Emit an exact copy of the lines running from the start of the records to the line containing "With ML-r²SCAN+rVV10, we obtain for SrHfAs₂", both included.
######
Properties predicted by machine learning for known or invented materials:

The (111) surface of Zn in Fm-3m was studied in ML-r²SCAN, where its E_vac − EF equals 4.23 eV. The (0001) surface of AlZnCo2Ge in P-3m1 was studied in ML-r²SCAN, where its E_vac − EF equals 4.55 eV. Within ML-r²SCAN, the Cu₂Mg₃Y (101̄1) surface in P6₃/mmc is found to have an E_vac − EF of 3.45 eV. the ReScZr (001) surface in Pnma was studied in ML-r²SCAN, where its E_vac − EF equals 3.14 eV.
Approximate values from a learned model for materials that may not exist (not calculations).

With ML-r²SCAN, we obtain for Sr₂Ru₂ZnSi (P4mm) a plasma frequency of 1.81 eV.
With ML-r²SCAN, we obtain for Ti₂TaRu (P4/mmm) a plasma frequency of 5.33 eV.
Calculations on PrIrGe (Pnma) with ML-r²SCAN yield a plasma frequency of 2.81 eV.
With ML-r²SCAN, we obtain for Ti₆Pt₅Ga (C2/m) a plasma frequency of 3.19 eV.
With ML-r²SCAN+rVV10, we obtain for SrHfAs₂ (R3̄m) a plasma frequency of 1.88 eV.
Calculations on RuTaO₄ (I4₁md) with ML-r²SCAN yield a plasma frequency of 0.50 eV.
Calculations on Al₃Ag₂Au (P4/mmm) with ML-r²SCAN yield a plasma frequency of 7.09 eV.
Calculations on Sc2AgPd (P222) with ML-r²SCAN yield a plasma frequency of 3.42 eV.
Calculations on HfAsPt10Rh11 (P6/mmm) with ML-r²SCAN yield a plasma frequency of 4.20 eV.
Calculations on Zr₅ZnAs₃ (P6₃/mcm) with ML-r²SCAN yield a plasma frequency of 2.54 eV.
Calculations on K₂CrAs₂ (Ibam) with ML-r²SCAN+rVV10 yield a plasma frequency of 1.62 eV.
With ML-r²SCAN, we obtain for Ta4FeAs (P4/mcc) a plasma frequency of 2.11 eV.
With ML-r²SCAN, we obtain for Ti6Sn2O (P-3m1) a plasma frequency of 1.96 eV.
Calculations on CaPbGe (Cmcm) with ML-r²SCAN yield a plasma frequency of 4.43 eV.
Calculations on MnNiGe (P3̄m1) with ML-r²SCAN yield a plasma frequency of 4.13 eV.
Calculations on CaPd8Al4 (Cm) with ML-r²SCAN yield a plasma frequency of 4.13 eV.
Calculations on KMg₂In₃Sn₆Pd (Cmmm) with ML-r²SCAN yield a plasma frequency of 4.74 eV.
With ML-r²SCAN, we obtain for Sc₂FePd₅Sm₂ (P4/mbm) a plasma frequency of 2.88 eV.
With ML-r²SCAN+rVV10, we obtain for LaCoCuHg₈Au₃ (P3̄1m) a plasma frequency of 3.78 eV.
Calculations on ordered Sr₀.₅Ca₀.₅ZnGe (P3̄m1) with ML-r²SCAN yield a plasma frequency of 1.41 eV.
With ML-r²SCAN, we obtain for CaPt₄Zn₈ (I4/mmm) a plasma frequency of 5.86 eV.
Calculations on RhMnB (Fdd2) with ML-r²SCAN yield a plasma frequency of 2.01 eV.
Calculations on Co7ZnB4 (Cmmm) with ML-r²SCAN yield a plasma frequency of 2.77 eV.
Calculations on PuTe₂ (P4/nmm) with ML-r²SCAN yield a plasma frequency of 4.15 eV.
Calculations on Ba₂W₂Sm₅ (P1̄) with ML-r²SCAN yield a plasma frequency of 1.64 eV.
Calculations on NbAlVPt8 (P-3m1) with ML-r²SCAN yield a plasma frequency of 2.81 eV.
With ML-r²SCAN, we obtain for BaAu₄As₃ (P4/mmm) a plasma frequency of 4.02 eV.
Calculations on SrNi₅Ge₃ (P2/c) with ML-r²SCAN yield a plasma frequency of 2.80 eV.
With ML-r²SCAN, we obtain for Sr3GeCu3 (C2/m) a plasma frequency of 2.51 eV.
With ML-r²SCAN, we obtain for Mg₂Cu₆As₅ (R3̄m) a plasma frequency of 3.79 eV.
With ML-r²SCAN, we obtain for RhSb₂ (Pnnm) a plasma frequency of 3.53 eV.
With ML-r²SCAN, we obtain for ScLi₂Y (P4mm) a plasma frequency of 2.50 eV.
######
- [Answer area]
Properties predicted by machine learning for known or invented materials:

The (111) surface of Zn in Fm-3m was studied in ML-r²SCAN, where its E_vac − EF equals 4.23 eV. The (0001) surface of AlZnCo2Ge in P-3m1 was studied in ML-r²SCAN, where its E_vac − EF equals 4.55 eV. Within ML-r²SCAN, the Cu₂Mg₃Y (101̄1) surface in P6₃/mmc is found to have an E_vac − EF of 3.45 eV. the ReScZr (001) surface in Pnma was studied in ML-r²SCAN, where its E_vac − EF equals 3.14 eV.
Approximate values from a learned model for materials that may not exist (not calculations).

With ML-r²SCAN, we obtain for Sr₂Ru₂ZnSi (P4mm) a plasma frequency of 1.81 eV.
With ML-r²SCAN, we obtain for Ti₂TaRu (P4/mmm) a plasma frequency of 5.33 eV.
Calculations on PrIrGe (Pnma) with ML-r²SCAN yield a plasma frequency of 2.81 eV.
With ML-r²SCAN, we obtain for Ti₆Pt₅Ga (C2/m) a plasma frequency of 3.19 eV.
With ML-r²SCAN+rVV10, we obtain for SrHfAs₂ (R3̄m) a plasma frequency of 1.88 eV.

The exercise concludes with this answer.